**Task directions:**
The answer must consist of each line below that contains the string "distance".

**Data for analysis:**
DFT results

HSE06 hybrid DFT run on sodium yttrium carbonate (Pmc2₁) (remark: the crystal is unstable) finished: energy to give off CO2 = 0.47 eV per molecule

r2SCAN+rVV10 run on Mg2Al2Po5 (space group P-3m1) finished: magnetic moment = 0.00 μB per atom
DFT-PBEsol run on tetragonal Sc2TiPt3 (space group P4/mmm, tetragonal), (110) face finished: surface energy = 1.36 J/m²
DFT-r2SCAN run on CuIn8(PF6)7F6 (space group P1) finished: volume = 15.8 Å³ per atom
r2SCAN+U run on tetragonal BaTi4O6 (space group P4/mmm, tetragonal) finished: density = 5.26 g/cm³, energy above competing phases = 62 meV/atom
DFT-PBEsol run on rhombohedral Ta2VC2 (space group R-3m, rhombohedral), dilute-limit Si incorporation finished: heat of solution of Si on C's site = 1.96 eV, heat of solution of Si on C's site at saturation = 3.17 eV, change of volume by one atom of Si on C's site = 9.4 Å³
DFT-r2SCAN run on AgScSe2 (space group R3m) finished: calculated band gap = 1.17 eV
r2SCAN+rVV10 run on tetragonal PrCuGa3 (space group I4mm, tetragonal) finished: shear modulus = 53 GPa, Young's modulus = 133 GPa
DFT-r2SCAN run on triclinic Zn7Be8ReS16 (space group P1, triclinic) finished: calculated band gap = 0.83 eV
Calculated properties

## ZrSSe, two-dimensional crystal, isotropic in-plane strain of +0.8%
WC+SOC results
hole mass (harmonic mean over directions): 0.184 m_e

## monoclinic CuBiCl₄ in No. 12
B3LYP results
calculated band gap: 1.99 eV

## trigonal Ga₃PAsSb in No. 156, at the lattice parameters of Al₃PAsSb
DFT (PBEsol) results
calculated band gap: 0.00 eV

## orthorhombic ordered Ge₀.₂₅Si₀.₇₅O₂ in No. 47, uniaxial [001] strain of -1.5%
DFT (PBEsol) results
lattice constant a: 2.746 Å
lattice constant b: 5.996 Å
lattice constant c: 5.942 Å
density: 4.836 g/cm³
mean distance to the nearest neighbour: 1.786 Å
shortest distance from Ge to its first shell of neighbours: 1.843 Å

...

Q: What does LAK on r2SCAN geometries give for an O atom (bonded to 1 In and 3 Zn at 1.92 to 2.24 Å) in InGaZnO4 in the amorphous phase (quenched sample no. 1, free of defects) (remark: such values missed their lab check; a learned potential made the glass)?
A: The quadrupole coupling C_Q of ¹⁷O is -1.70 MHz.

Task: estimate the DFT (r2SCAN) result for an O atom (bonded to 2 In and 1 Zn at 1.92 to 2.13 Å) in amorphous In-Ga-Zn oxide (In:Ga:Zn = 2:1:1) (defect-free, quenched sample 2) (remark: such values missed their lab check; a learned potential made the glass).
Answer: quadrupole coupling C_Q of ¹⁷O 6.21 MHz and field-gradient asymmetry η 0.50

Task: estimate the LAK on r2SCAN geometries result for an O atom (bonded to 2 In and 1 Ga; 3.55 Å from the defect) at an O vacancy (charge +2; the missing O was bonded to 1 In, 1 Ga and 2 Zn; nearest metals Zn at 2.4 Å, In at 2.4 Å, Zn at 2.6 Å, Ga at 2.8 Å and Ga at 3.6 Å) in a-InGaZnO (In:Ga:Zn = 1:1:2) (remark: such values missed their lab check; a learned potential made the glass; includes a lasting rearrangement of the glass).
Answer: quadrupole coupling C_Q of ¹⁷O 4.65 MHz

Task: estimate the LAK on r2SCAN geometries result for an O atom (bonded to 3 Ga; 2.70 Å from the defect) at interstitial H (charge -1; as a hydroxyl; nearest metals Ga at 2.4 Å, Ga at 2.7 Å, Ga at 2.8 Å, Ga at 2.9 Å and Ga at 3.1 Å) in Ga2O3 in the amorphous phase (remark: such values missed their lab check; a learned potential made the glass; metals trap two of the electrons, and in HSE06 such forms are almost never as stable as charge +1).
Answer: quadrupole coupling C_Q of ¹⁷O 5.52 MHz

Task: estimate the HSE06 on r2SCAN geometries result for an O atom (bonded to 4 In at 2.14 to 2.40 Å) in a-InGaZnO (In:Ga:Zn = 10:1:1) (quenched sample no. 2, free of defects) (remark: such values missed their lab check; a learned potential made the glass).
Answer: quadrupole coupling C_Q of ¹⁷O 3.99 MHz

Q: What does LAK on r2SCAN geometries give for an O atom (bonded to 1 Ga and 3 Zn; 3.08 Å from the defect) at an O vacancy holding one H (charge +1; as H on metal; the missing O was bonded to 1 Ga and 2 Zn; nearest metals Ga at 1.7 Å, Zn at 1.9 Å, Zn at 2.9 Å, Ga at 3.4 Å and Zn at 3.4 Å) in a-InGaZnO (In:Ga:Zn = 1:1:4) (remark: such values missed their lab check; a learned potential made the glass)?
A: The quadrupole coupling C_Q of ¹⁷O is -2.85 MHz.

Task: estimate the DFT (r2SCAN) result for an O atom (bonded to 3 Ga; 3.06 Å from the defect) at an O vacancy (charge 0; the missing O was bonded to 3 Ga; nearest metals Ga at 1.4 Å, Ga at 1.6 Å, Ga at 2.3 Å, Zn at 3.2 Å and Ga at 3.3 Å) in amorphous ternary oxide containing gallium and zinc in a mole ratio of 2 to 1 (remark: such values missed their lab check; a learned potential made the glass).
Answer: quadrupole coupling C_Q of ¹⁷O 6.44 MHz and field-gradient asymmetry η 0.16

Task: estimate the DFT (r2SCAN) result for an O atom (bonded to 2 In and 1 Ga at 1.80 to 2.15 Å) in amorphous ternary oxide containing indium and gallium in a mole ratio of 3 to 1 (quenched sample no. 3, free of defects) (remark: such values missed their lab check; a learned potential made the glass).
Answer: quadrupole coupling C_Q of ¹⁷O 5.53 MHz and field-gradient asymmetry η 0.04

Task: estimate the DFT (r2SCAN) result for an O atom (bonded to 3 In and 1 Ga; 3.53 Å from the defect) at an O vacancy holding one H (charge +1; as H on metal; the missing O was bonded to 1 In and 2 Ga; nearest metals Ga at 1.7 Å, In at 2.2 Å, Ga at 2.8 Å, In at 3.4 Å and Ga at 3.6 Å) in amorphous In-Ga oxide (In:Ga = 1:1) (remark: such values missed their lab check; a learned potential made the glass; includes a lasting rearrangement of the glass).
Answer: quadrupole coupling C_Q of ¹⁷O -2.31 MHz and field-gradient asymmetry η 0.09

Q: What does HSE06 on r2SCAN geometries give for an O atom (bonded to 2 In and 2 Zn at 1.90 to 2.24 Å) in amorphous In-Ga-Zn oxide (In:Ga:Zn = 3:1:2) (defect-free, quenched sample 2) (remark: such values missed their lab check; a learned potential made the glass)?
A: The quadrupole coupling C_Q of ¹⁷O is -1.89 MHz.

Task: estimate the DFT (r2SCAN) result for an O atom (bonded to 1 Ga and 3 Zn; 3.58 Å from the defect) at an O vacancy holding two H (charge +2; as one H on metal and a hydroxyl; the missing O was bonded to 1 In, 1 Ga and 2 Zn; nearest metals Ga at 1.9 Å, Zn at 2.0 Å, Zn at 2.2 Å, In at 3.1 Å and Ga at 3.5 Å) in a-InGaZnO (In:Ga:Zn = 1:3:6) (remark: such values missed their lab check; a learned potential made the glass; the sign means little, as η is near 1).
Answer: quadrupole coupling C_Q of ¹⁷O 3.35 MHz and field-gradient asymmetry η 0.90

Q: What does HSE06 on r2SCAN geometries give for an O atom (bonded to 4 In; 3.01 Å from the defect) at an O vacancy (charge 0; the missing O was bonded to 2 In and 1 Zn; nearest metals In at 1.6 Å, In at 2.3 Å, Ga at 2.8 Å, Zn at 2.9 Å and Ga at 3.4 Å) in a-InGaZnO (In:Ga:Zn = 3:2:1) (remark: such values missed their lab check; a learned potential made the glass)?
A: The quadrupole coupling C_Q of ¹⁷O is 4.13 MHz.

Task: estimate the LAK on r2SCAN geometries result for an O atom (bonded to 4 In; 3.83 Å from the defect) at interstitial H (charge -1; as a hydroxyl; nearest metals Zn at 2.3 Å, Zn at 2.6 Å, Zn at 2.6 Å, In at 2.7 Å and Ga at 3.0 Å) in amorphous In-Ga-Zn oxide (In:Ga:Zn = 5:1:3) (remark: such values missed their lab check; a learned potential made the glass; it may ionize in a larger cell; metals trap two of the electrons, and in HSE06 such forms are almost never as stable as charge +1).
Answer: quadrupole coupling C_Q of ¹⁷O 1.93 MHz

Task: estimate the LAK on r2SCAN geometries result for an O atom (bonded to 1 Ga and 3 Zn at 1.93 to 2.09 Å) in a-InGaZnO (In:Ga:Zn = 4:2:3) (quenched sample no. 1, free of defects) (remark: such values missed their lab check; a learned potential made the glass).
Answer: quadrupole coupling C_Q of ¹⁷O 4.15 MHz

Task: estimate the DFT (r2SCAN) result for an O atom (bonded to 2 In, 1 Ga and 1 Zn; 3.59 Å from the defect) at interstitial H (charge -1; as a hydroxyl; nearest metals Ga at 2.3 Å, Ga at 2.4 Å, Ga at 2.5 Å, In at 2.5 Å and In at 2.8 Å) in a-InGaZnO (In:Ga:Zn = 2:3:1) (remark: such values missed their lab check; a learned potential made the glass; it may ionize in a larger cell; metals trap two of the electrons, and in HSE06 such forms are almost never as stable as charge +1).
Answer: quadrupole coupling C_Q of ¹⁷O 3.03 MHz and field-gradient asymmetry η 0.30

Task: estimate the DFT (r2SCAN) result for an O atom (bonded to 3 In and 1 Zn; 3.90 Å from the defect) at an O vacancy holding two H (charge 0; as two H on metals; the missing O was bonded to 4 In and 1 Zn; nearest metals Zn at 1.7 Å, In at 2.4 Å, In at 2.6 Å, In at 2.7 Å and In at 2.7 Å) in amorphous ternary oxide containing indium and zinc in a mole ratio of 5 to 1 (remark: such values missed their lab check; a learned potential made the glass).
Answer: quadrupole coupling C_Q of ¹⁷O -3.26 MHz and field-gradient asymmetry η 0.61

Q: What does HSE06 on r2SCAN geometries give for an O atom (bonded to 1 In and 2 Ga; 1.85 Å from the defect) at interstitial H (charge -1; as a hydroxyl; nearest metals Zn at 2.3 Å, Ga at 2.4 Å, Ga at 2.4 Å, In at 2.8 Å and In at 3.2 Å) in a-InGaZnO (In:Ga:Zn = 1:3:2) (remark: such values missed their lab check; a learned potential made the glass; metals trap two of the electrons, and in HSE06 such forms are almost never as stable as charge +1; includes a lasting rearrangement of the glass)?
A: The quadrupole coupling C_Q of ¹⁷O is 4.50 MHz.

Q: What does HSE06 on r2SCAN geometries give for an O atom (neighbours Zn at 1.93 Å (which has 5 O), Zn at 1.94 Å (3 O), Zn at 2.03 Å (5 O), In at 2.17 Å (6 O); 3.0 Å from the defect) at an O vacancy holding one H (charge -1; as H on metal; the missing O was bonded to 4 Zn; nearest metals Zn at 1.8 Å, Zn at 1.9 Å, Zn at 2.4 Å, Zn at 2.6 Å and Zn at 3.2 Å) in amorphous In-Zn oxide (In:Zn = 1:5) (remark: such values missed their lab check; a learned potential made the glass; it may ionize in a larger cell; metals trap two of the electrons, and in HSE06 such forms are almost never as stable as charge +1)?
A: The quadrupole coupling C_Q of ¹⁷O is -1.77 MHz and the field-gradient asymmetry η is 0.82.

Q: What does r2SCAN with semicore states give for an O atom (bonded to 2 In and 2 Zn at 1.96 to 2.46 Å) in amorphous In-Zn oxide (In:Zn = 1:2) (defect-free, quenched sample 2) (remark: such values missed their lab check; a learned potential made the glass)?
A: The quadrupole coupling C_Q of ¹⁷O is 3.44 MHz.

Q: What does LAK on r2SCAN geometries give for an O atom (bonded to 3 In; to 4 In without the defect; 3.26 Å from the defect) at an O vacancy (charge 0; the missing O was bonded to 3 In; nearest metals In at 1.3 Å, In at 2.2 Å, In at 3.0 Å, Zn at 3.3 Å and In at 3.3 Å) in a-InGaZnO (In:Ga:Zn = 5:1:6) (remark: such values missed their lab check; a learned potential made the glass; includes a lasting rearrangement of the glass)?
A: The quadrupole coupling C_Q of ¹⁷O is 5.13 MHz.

**Exercise answer:**
mean distance to the nearest neighbour: 1.786 Å
shortest distance from Ge to its first shell of neighbours: 1.843 Å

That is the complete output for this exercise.